Transcribe, word for word and without additions, each line below from the one containing "## tetragonal ZrO2(100)/rhombohedral" through the one containing "Predictions of a", both ends included.

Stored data
------------------------------

Likewise, Cs2Al2Sb2S3Cl8 possesses an ML-estimated band gap of 3.1 eV.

| Compound | Space group | System | Functional | Remark | Result |
|---|---|---|---|---|---|
| Sc2Ga3Bi3S12 | P-1 | - | ML-r2SCAN+rVV10 | - | formation enthalpy -0.99 eV atom⁻¹ |
| I-42m Cu2HgGeS4(001) on a R-3m CsICl2(12-32) substrate | - | - | ML-r2SCAN+rVV10 with HSE06 band edges | - | valence-band edge of Cu2HgGeS4 above that of CsICl2 1.79 eV |
| fcc platinum | - | silver dissolved at low concentration | ML-r2SCAN | - | solution energy relative to the elemental solute 0.06 eV |
| CaSn2F6 | P-1 | La on the Ca site (LaCa), at the chemical potential limit most favorable to the defect | ML-r2SCAN+rVV10 with HSE06 band edges | further charges may be stable | formation energy ΔEf with the Fermi level at the center of the bandgap 0.43 eV |
| amorphous Zr90Lu10 oxide | - | - | ML-r2SCAN+rVV10 | a learned potential made the glass | Young's modulus (Y) 138 GPa |
| HfO2(100) (polar orthorhombic hafnia structure) covered by Pt3Sn(111) | - | - | ML-r2SCAN+rVV10 | this method failed a lab check | work of separation (WoS) 1.02 J m-2 |
| amorphous In0.55Y0.35W0.1O1.65 | - | - | ML-r2SCAN | a learned potential made the glass | εs 18.1 |
| BiRe deposited on a-Al2O3 | - | - | ML-r2SCAN | a learned potential made the glass; this method failed a lab check | effective work function (EWF) 4.23 eV |
| amorphous Sb60Hf25Si15 oxide | - | - | ML-r2SCAN+rVV10 | a learned potential made the glass | mass density 5.97 g cm⁻³ |
| Al3SbN | Cmcm | - | ML-PBEsol | - | incompressibility 86 GPa |
| Ba2MgGa2P4 | C2/m | interstitial H, in the growth that favours it most | ML-r2SCAN with HSE06 band edges | further charges may be stable | formation energy ΔEf with the Fermi level at the center of the bandgap 0.93 eV |
| MgAl2HfN4 | P-3m1 | - | ML-r2SCAN | - | incompressibility 199 GPa |
| Cu3BO6 | Pnma | (0 1 2) facet | ML-RPBE | - | N adsorption energy (RPBE) 1.53 eV |
| ErIn2AgSe5 | Fddd | - | ML-HSE06 | - | electronic dielectric constant 8.0 |
| rock-salt aluminium nitride | - | S on the N site (SN) | ML-HSE06 | further charges may be stable | transition level ε(0/-) measured from the VBM 5.99 eV |
| amorphous Ge14Ag41P45 | - | - | ML-r2SCAN+rVV10 | a learned potential made the glass | Young's modulus (Y) 57 GPa |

# Neural-network predictions for possibly hypothetical materials (not first-principles results)

At the ML-DFT-r2SCAN level, the Y-Mg-Sn compound Y3Mg3Sn2 [P-62m] shows a B/G of 1.57.

At the ML-DFT-r2SCAN level, Mg5In11Si3Pd5 [Cmc21] shows a B/G of 2.67.

At the ML-DFT-r2SCAN level, the La-Au-Cu compound LaAuCu [Pnma] shows a B/G of 4.57.

At the ML-DFT-r2SCAN level, YbSc4ZnBi2Sb3 [P63/mmc] shows a B/G of 1.74.

According to ML-DFT-r2SCAN, NaTa4O8 [Cm] has a B/G of 1.90.

According to ML-r2SCAN+U, Ru2O2(SO4) [P21/c] has a B/G of 1.76.

According to ML-DFT-r2SCAN, Na2Dy4Cu4Te9 (sodium dysprosium copper telluride) [C2/m] has a B/G of 1.72.

At the ML-DFT-r2SCAN level, the Ca-Rh compound Ca5Rh4 [P21/c] shows a B/G of 2.43.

Output of a DFT surrogate for possibly hypothetical materials (not first-principles results):

Within ML-r2SCAN+rVV10 with HSE06 band edges, Sb (0001)/SnO2-terminated BaSnO<sub>3</sub> (001) (cubic perovskite structure) is found to have an E<sub>c</sub> − E<sub>F</sub> at the interface of 0.13 eV.
CuPd(110) on C(110) (diamond structure) was studied in ML-r2SCAN+rVV10 with HSE06 band edges, where its E<sub>c</sub> − E<sub>F</sub> at the interface equals 4.09 eV.
Within ML-r2SCAN+rVV10 with HSE06 band edges, RuAl (110)/In<sub>2</sub>O<sub>3</sub> (110) (bixbyite structure) is found to have an E<sub>c</sub> − E<sub>F</sub> at the interface of -0.36 eV.
Ir(111) on BaF2(110) (fluorite structure) was studied in ML-r2SCAN+rVV10 with HSE06 band edges, where its E<sub>c</sub> − E<sub>F</sub> at the interface equals 4.55 eV.
Os (0001)/Nb<sub>2</sub>O<sub>5</sub> (111) (B-type pentoxide structure) was studied in ML-r2SCAN+rVV10 with HSE06 band edges, where its E<sub>c</sub> − E<sub>F</sub> at the interface equals 0.76 eV.
Within ML-r2SCAN+rVV10 with HSE06 band edges, Pb(111) on InTaO4(010) (wolframite structure) is found to have an E<sub>c</sub> − E<sub>F</sub> at the interface of 1.93 eV.
Co (0001)/V<sub>2</sub>O<sub>5</sub> (001) (shcherbinaite structure) was studied in ML-r2SCAN+rVV10 with HSE06 band edges, where its E<sub>c</sub> − E<sub>F</sub> at the interface equals 0.46 eV.
CuAu (101)/Si<sub>3</sub>N<sub>4</sub> (0001) (α-silicon nitride structure) was studied in ML-r2SCAN+rVV10 with HSE06 band edges, where its E<sub>c</sub> − E<sub>F</sub> at the interface equals 4.20 eV.
Cr (110)/Si<sub>3</sub>N<sub>4</sub> (0001) (β-silicon nitride structure) was studied in ML-r2SCAN+rVV10 with HSE06 band edges, where its E<sub>c</sub> − E<sub>F</sub> at the interface equals 3.53 eV.
Within ML-r2SCAN+rVV10 with HSE06 band edges, Nb (110)/GeO<sub>2</sub> (101) (rutile structure) is found to have an E<sub>c</sub> − E<sub>F</sub> at the interface of 0.37 eV.
Ba (110)/Li<sub>2</sub>SiO<sub>3</sub> (100) (lithium metasilicate structure) was studied in ML-r2SCAN+rVV10 with HSE06 band edges, where its E<sub>c</sub> − E<sub>F</sub> at the interface equals 1.20 eV.
Within ML-r2SCAN+rVV10 with HSE06 band edges, CuAu (101)/BeAl<sub>2</sub>O<sub>4</sub> (100) (olivine structure) is found to have an E<sub>c</sub> − E<sub>F</sub> at the interface of 5.48 eV.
Values estimated by a neural network for known or invented materials (not calculations):

| Compound | Space group | Functional | Electronic contribution to the dielectric constant |
|---|---|---|---|
| Na2Li2B2O5 | Cmcm | ML-r2SCAN | 2.4 |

Estimates, from a fitted model

ML-estimated band gap [eV]
Te2P1.9As0.1O9 | 4.0
BrLa3O4 | 5.2
HfMnN2 | 1.6
SnPbS1.6Se0.4 | 0.9
AsMnTe3 | 0.61
Zr0.9Hf0.1Mo2O8 | 3.3
Gd0.98Eu0.0069Tm0.0031Tb0.01AlO3 | 7.1
Pb2C2S3I4 | 2.3
RbTa3Ti0.8Si1.2O12 | 3.6
CuTe2Tm | 0.9
BIn3S3Te3 | 1.6
Nd4O15SrTi4 | 3.7
Ca4I3Sb2 | 1.8
Cr0.15Hg3Bi1.85S2Cl8 | 2.9
BaTa0.7Nb0.3NO2 | 1.8
P0.95As0.05Pb2IO7 | 3.8
B2BaO6Rb4 | 4.5
Ca6PtS8 | 2.2
AlTlSiS4 | 3.2
Gd2MgO4 | 5.7
Cs2Zr0.25Ti0.75Br6 | 1.9
GeMg3Se8Yb2 | 1.7
Pb0.23Ga0.77PO0.052 | 1.2
AgS2Sc | 2.1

Estimates, from a fitted model

Columns: ML-estimated band gap [electronvolts]; ML-estimated Debye temperature θ_D [K]; ML-estimated high-frequency dielectric constant
Na2Sn2Cd3S8, 2.5 205 4.86
BiI0.95Br0.05O (space group Pnma), 1.8 146 7.4
LiBr0.94Cl0.06, 7.3 262 3.11
GdFeSi2O7, 2.9 533 3.47
SnBiIO2, 1.8 193 7.2
Cd0.97Zn0.03Te, 1.5 161 7.2
SrHgSnSe4, 2.1 171 6.7
HoRhO3, 1.8 419 6.6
formula	space group	system	theory	result
Ta50Ti6Hg10Pt7	P-3	-	ML-DFT-r2SCAN	bulk modulus B 188 GPa
Sm4Lu2Ti2CuS2O20	Pmn21	Ti and Lu on each other's sites, charge: 0	ML-DFT-r2SCAN	defect formation energy E_form of a closely spaced antisite pair 1.00 eV
Al8Co7CrGe2Rh4Ru2	P4/mmm, tetragonal	-	ML-DFT-r2SCAN	bulk modulus B 203 GPa
C7Ca	Cmmm, orthorhombic	(150) face	ML-DFT-r2SCAN	γ_surf 1.12 J/m2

Values estimated by a neural network for possibly hypothetical materials.

## C3 Cr2 Sb2 Ta3 (P-3m1), Sb vacancy (V(Sb)) diffusion, path: the easiest
ML-r²SCAN on a learned potential's paths results
activation barrier for hopping: 1.29 eV

## largely disordered LaW on amorphous ZrO2
ML-DFT (r2SCAN) results
remark: a learned potential made the glass; this method failed a lab check
effective work function: 3.49 eV

## Nb4Al8V3Zn4Fe27 (P4/mmm)
ML-DFT (r2SCAN) results
ΔH_f: -0.10 eV atom⁻¹

## O3 Si1 Zn1 (I-42d)
ML-r²SCAN+rVV10 results
G: 36.1 GPa

## Ag2 Cd1 Se4 Si1 (I-4), temperature: 300
ML-r²SCAN+rVV10 results
Tr(κ_L)/3 of the isotopically pure material at 300 K (BTE, r2SCAN functional): 0.36 W m-1 K-1

## Eu on GaAs(001)
ML-DFT (r2SCAN) results
areal energy density of the interface: -3.15 J/m^2

## Ag2 Al1 In1 Te4 (R3)
ML-r²SCAN+rVV10 results
Tr(κ_L)/3 of the isotopically pure material at 300 K (BTE, r2SCAN functional): 1.21 W m-1 K-1

## 1L-α-In2Se3 (tetrahedral In down)/RuO2(110) interface
ML-r²SCAN+rVV10 with HSE06 band edges results
remark: this method failed a lab check
Schottky barrier to the conduction band: 0.96 eV

## Al8 La1 Sr3 (01-12) (R3m)
ML-DFT (r2SCAN) results
surface energy per unit area: 0.89 J/m^2

## Ag2 Fe1 Pd8 (11-1) (C2/m)
ML-DFT (r2SCAN) results
surface energy per unit area: 1.61 J/m^2

## amorphous 74.2SiO2–7.9Al2O3–13.5TiO2–4.5P2O5 (mol%)
ML-DFT (r2SCAN) results
remark: a learned potential made the glass
static dielectric constant: 4.88

## Al1 Ca8 Mg2 (P4/mmm)
ML-DFT (r2SCAN) results
G: 12.4 GPa

## Nb9O21(PO4) (I-4)
an ML model of an optimally tuned hybrid with spin-orbit coupling results
estimated band gap: 4.06 eV

## B-ended Ta2B(001) with a Ga(010) overlayer
ML-r²SCAN+rVV10 results
remark: this method failed a lab check
interfacial cleavage energy: 2.84 J/m^2

## tetragonal ZrO2(100)/rhombohedral YOF(0001) heterostructure, coincidence cell 3
ML-r²SCAN+rVV10 with HSE06 band edges results
barrier height for holes going from ZrO2 to YOF: 0.47 eV

## NbTi on amorphous HfSiO4
ML-DFT (r2SCAN) results
remark: a learned potential made the glass
unrelaxed W_sep: 2.79 J/m^2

Predictions of a model fitted to DFT for materials that may not exist:

| crystal | theory | remark | result |
|---|---|---|---|
| R-3m RbErO2(10-11) on P63/mmc MoTe2(0001) | ML-r2SCAN+rVV10 with HSE06 band edges | 4f levels left out | VBM of RbErO2 relative to MoTe2 -0.52 eV |
| cubic SrO(100) deposited on orthorhombic Sr2SnS4(100) | ML-r2SCAN+rVV10 with HSE06 band edges | - | VBM of SrO relative to Sr2SnS4 0.34 eV |
| P-4m2 InGaP2(100) [zincblende (110)] on P-3m1 CaCd2Sb2(0001) | ML-r2SCAN+rVV10 with HSE06 band edges | - | VBM of InGaP2 relative to CaCd2Sb2 -0.73 eV |
| rhombohedral KPrS2(10-14) deposited on rhombohedral TlBiTe2(10-11) | ML-r2SCAN+rVV10 with HSE06 band edges | 4f levels left out | VBM of KPrS2 relative to TlBiTe2 -1.40 eV |
| chalcopyrite CuInTe2(110) deposited on cubic HfO2(110) | ML-r2SCAN+rVV10 with HSE06 band edges | - | VBM of CuInTe2 relative to HfO2 3.06 eV |
| rocksaline MgMoN2(0001) deposited on tetragonal Ba3SiO5(110) | ML-r2SCAN+rVV10 with HSE06 band edges | - | VBM of MgMoN2 relative to Ba3SiO5 3.43 eV |
| cubic MgRh2O4(111) deposited on cubic SrTiO3(100), fit 3 | ML-r2SCAN+rVV10 with HSE06 band edges | - | VBM of MgRh2O4 relative to SrTiO3 0.83 eV |
| Pm-3m KMgF3(110) on R-3m RbTmO2(0001), fit 2 | ML-r2SCAN+rVV10 with HSE06 band edges | 4f levels left out | VBM of KMgF3 relative to RbTmO2 -7.11 eV |
| cubic BaF2(110) deposited on orthorhombic CsO(011) | ML-r2SCAN+rVV10 with HSE06 band edges | - | VBM of BaF2 relative to CsO -5.19 eV |
| P-3m1 CaI2(0001) on I-42d AgGaSe2(103) | ML-r2SCAN+rVV10 with HSE06 band edges | - | VBM of CaI2 relative to AgGaSe2 -0.92 eV |
| orthorhombic La4O4Se3(110) deposited on tetragonal HgCdTe2(100) [zincblende (110)], fit 2 | ML-r2SCAN+rVV10 with HSE06 band edges | - | VBM of La4O4Se3 relative to HgCdTe2 -0.64 eV |
| P63/mmc LiO(11-20) on R-3m SmSI(0001) | ML-r2SCAN+rVV10 with HSE06 band edges | 4f levels left out | VBM of LiO relative to SmSI 0.54 eV |
| R-3m SrCN2(11-20) on P63/mmc WS2(0001) | ML-r2SCAN+rVV10 with HSE06 band edges | - | VBM of SrCN2 relative to WS2 0.38 eV |
| orthorhombic BaNb2O6(001) deposited on cubic MgAl2O4(100) | ML-r2SCAN+rVV10 with HSE06 band edges | - | VBM of BaNb2O6 relative to MgAl2O4 0.42 eV |
| orthorhombic Ca2Sn(100) deposited on cubic BeS(100) | ML-r2SCAN+rVV10 with HSE06 band edges | - | VBM of Ca2Sn relative to BeS 3.12 eV |
| tetragonal Ba2OTe(001) deposited on tetragonal CuBSe2(101), fit 2 | ML-r2SCAN+rVV10 with HSE06 band edges | - | VBM of Ba2OTe relative to CuBSe2 -0.53 eV |
| perovskite YScO3(100) deposited on trigonal CdAs2O6(10-12), fit 2 | ML-r2SCAN+rVV10 with HSE06 band edges | - | VBM of YScO3 relative to CdAs2O6 0.74 eV |
| cubic KMgF3(100) deposited on cubic MnSe(100) | ML-r2SCAN+rVV10 with HSE06 band edges | - | VBM of KMgF3 relative to MnSe -6.00 eV |
| R-3m Sb2Te3(0001) on Cmcm KCuO2(110) | ML-r2SCAN+rVV10 with HSE06 band edges | - | VBM of Sb2Te3 relative to KCuO2 1.17 eV |
| tetragonal AgAlS2(101) deposited on trigonal MgBr2(0001) | ML-r2SCAN+rVV10 with HSE06 band edges | - | VBM of AgAlS2 relative to MgBr2 1.56 eV |
| orthorhombic CaH2(100) deposited on tetragonal K2PtCl4(201) | ML-r2SCAN+rVV10 with HSE06 band edges | - | VBM of CaH2 relative to K2PtCl4 1.11 eV |
| rhombohedral RbSmS2(0001) deposited on cubic Mg2Sn(111) | ML-r2SCAN+rVV10 with HSE06 band edges | 4f levels left out | VBM of RbSmS2 relative to Mg2Sn -0.78 eV |
| rock-salt MgO(100) deposited on tetragonal SrS2(100), fit 4 | ML-r2SCAN+rVV10 with HSE06 band edges | - | VBM of MgO relative to SrS2 -1.99 eV |
| fluorite CaF2(111) deposited on palmierite-type Ba3V2O8(0001) | ML-r2SCAN+rVV10 with HSE06 band edges | - | VBM of CaF2 relative to Ba3V2O8 -3.38 eV |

------------------------------

_Response for this exercise:_
## tetragonal ZrO2(100)/rhombohedral YOF(0001) heterostructure, coincidence cell 3
ML-r²SCAN+rVV10 with HSE06 band edges results
barrier height for holes going from ZrO2 to YOF: 0.47 eV

## NbTi on amorphous HfSiO4
ML-DFT (r2SCAN) results
remark: a learned potential made the glass
unrelaxed W_sep: 2.79 J/m^2

Predictions of a model fitted to DFT for materials that may not exist:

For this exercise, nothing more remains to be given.